The task: Among the records below, find the line that has "# Neural-network predictions"; from there, give the lines again exactly, and stop after the line that has "Within ML-RPBE, Y6Ge3SeS2".

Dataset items
>>>
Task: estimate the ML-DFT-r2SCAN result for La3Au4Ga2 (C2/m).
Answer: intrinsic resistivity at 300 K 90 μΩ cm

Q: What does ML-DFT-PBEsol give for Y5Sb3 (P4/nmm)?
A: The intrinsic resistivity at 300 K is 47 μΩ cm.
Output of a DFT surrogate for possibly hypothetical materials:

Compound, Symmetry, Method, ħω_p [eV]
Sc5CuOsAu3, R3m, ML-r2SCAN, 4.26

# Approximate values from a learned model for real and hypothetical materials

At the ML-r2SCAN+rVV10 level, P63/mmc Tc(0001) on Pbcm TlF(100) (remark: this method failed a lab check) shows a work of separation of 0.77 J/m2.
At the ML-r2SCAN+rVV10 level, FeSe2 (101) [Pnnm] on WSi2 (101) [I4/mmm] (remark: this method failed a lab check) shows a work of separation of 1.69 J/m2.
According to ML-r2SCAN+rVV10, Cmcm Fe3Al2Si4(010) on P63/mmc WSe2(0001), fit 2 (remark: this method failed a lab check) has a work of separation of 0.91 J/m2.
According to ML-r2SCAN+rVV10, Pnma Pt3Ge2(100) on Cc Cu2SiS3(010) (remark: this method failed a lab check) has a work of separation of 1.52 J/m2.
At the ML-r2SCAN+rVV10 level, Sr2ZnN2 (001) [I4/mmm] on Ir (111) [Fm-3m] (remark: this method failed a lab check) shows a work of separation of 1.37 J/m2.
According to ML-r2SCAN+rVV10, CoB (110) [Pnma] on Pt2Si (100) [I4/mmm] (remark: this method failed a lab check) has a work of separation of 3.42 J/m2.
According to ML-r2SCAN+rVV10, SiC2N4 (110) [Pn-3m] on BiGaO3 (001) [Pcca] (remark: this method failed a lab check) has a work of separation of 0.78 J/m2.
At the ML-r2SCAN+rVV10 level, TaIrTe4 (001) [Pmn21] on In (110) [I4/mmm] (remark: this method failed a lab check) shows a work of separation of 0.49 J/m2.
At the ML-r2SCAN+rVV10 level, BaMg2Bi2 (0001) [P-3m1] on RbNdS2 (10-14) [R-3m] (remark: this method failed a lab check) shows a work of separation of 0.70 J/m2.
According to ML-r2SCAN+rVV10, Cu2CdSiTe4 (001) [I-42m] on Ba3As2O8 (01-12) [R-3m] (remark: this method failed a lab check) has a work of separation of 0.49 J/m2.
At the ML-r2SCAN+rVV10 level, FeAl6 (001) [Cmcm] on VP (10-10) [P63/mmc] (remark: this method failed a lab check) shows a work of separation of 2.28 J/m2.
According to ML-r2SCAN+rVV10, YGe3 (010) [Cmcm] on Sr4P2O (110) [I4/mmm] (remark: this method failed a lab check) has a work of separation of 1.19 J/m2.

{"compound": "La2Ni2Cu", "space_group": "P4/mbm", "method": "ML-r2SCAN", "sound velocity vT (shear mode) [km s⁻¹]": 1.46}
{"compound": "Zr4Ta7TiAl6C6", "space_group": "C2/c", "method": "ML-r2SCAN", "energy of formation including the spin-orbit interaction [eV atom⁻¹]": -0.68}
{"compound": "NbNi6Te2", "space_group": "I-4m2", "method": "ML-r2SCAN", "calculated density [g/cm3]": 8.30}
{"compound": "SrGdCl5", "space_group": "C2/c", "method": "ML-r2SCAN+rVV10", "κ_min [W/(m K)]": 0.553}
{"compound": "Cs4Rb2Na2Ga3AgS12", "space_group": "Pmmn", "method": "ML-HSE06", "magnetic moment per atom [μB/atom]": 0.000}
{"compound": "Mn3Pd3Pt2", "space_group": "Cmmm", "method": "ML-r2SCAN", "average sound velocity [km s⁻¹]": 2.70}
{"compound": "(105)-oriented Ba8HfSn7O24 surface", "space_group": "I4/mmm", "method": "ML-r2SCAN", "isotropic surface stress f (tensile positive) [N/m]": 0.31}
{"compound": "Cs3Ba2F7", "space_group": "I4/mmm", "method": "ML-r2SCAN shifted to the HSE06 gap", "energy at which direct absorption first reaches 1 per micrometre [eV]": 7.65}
<<<
>>>
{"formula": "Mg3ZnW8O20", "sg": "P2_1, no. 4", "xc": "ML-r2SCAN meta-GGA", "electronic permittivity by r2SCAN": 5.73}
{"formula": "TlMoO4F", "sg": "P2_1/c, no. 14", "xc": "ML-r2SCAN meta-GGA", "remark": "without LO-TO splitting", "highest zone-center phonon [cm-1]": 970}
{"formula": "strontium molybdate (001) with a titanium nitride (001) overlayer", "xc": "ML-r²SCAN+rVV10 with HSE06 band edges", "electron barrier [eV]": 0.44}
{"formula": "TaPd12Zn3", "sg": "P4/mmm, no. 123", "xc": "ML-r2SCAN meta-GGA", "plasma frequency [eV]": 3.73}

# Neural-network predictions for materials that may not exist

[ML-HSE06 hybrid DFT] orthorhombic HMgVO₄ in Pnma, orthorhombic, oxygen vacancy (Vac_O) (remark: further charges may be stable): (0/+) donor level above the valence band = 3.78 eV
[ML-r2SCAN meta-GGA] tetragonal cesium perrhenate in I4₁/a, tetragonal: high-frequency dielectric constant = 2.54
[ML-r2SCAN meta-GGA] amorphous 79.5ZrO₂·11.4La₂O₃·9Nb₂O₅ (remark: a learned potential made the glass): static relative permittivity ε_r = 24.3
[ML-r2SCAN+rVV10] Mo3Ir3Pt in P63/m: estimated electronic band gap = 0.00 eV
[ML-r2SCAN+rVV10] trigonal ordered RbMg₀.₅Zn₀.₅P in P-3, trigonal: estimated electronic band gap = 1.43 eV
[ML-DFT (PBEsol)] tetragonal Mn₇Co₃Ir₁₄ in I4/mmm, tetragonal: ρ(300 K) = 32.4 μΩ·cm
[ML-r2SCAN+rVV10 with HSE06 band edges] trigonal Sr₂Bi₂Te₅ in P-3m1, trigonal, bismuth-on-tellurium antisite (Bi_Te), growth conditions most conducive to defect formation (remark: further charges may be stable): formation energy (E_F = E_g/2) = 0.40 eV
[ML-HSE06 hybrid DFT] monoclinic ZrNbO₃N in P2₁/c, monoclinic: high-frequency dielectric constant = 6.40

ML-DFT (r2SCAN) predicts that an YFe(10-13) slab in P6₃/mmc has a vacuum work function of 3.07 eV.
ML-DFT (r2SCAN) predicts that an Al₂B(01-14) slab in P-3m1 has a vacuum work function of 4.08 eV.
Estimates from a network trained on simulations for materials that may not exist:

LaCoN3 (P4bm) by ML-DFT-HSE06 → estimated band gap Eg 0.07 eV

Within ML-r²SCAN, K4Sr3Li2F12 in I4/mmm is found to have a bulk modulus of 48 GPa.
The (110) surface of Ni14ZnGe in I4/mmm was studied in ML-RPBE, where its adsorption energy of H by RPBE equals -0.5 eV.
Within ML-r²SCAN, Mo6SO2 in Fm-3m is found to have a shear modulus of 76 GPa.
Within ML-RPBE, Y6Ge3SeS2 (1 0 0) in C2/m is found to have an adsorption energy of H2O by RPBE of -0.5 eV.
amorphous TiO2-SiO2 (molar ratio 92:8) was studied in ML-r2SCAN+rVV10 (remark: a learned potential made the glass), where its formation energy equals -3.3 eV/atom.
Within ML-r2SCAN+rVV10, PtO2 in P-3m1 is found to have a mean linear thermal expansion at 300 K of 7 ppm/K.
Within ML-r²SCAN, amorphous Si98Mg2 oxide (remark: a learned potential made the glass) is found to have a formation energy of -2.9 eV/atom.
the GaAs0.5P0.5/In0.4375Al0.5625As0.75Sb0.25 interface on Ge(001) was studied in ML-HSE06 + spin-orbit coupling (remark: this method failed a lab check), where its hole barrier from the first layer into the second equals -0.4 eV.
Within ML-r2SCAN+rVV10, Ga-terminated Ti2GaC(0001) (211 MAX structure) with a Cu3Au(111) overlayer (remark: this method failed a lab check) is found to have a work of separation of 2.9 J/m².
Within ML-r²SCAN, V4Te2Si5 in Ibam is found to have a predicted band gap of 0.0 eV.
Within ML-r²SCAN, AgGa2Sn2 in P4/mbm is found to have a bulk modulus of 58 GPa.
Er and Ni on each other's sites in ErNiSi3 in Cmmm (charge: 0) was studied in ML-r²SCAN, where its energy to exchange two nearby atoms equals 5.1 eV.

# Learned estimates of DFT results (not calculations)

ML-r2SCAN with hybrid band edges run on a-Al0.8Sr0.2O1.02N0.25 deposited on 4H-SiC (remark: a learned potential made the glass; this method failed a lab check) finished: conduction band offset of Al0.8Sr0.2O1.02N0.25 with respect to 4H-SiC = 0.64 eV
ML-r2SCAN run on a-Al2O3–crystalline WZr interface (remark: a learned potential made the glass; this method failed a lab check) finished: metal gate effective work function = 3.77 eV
<<<
Written answer:
# Neural-network predictions for materials that may not exist

[ML-HSE06 hybrid DFT] orthorhombic HMgVO₄ in Pnma, orthorhombic, oxygen vacancy (Vac_O) (remark: further charges may be stable): (0/+) donor level above the valence band = 3.78 eV
[ML-r2SCAN meta-GGA] tetragonal cesium perrhenate in I4₁/a, tetragonal: high-frequency dielectric constant = 2.54
[ML-r2SCAN meta-GGA] amorphous 79.5ZrO₂·11.4La₂O₃·9Nb₂O₅ (remark: a learned potential made the glass): static relative permittivity ε_r = 24.3
[ML-r2SCAN+rVV10] Mo3Ir3Pt in P63/m: estimated electronic band gap = 0.00 eV
[ML-r2SCAN+rVV10] trigonal ordered RbMg₀.₅Zn₀.₅P in P-3, trigonal: estimated electronic band gap = 1.43 eV
[ML-DFT (PBEsol)] tetragonal Mn₇Co₃Ir₁₄ in I4/mmm, tetragonal: ρ(300 K) = 32.4 μΩ·cm
[ML-r2SCAN+rVV10 with HSE06 band edges] trigonal Sr₂Bi₂Te₅ in P-3m1, trigonal, bismuth-on-tellurium antisite (Bi_Te), growth conditions most conducive to defect formation (remark: further charges may be stable): formation energy (E_F = E_g/2) = 0.40 eV
[ML-HSE06 hybrid DFT] monoclinic ZrNbO₃N in P2₁/c, monoclinic: high-frequency dielectric constant = 6.40

ML-DFT (r2SCAN) predicts that an YFe(10-13) slab in P6₃/mmc has a vacuum work function of 3.07 eV.
ML-DFT (r2SCAN) predicts that an Al₂B(01-14) slab in P-3m1 has a vacuum work function of 4.08 eV.
Estimates from a network trained on simulations for materials that may not exist:

LaCoN3 (P4bm) by ML-DFT-HSE06 → estimated band gap Eg 0.07 eV

Within ML-r²SCAN, K4Sr3Li2F12 in I4/mmm is found to have a bulk modulus of 48 GPa.
The (110) surface of Ni14ZnGe in I4/mmm was studied in ML-RPBE, where its adsorption energy of H by RPBE equals -0.5 eV.
Within ML-r²SCAN, Mo6SO2 in Fm-3m is found to have a shear modulus of 76 GPa.
Within ML-RPBE, Y6Ge3SeS2 (1 0 0) in C2/m is found to have an adsorption energy of H2O by RPBE of -0.5 eV.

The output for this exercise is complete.